DESCRIPTION OF THE TASK: In the listing that follows, the lines starting at the one containing "S 0.389 0.120 0.086" and ending at the one containing "F 0.647 0.587 0.536" are to be returned exactly, both boundary lines included, and no others.

AVAILABLE DATA:
# Simulated properties of SbWS4F, polymorph S2 (part 3 of 3)

The nominal charges in SbWS4F are Sb +3, W +6, S -2 and F -1. A structure search gave the polymorphs and their orderings their names. “The learned potential” is the interatomic potential of that search. PET-MAD and PET-OMat are open learned potentials, and are named wherever they're used. These logs supplement a report on the compound, whose other calculations supply the inputs that aren't derived here.

S2, an ordered state, as relaxed in r²SCAN+rVV10 with no U, in fractional coordinates:
P1; a 5.508, b 9.431, c 17.712, α 84.9, β 82.1, γ 89.8
Sb 0.913 0.842 0.541
Sb 0.517 0.135 0.383
Sb 0.835 0.313 0.610
Sb 0.300 0.075 0.717
Sb 0.052 0.373 0.276
Sb 0.442 0.607 0.453
W 0.098 0.135 0.996
W 0.597 0.635 0.997
W 0.098 0.801 0.997
W 0.597 0.301 0.997
W 0.096 0.468 0.997
W 0.597 0.968 0.997
S 0.713 0.651 0.725
S 0.398 0.241 0.606
S 0.604 0.010 0.261
S 0.342 0.696 0.716
S 0.855 0.115 0.711
S 0.498 0.333 0.282
S 0.745 0.436 0.732
S 0.997 0.580 0.359
S 0.969 0.982 0.907
S 0.470 0.150 0.907
S 0.389 0.120 0.086
S 0.890 0.285 0.087
S 0.969 0.649 0.907
S 0.390 0.787 0.086
S 0.008 0.752 0.278
S 0.357 0.867 0.634
S 0.956 0.206 0.387
S 0.635 0.796 0.270
S 0.470 0.816 0.907
S 0.969 0.317 0.907
S 0.892 0.953 0.086
S 0.391 0.454 0.087
S 0.468 0.483 0.908
S 0.890 0.620 0.087
F 0.190 0.854 0.458
F 0.922 0.048 0.536
F 0.707 0.862 0.458
F 0.164 0.594 0.535
F 0.433 0.401 0.457
F 0.647 0.587 0.536
Sb has 3 S/F at 1.94–2.54 Å; W has 6 S at 2.40–2.41 Å; S–S contacts of 2.03–2.11 Å.
By those neighbours, the Sb polyhedra share corners with one another and form isolated groups and chains; the W polyhedra share edges with one another and form sheets. All the bonds between cations and anions together form isolated groups, chains and sheets.

A calculation below may use another cell or other axes, or relax the structure again.

## Native point defects in polymorph S2 of SbWS₄F

### The set-up

The host is state S2. Its space group is P1, with 42 atoms in its smallest cell.

Each defect is put in a supercell of 84 atoms, whose edges are 10.90, 10.94 and 17.71 Å and whose angles are 81.6°, 90.5° and 119.4°. A defect lies 10.90 Å from its nearest image. The supercell's vectors are the rows (1, −1, 0), (1, 1, 0) and (0, 0, 1) in the small cell's. The cell is held at the perfect crystal's size and shape, as suits a dilute defect, and all the atoms move, with no symmetry imposed.

The energies are from VASP in r²SCAN+rVV10, with plane waves to 420 eV and lighter PAW datasets than the crystal's own relaxation had, as is usual for supercells. The supercell has one k-point, (0.188, 0.187, −0.458), chosen so that the waves of the shortest lattice vectors are small there, which is meant to average a defect level's dispersion. A second point, (0.230, 0.145, −0.458), is used to measure the error of that choice. VASP's output for the small cell, with these settings, ended as follows.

SOLUTION:
S 0.389 0.120 0.086
S 0.890 0.285 0.087
S 0.969 0.649 0.907
S 0.390 0.787 0.086
S 0.008 0.752 0.278
S 0.357 0.867 0.634
S 0.956 0.206 0.387
S 0.635 0.796 0.270
S 0.470 0.816 0.907
S 0.969 0.317 0.907
S 0.892 0.953 0.086
S 0.391 0.454 0.087
S 0.468 0.483 0.908
S 0.890 0.620 0.087
F 0.190 0.854 0.458
F 0.922 0.048 0.536
F 0.707 0.862 0.458
F 0.164 0.594 0.535
F 0.433 0.401 0.457
F 0.647 0.587 0.536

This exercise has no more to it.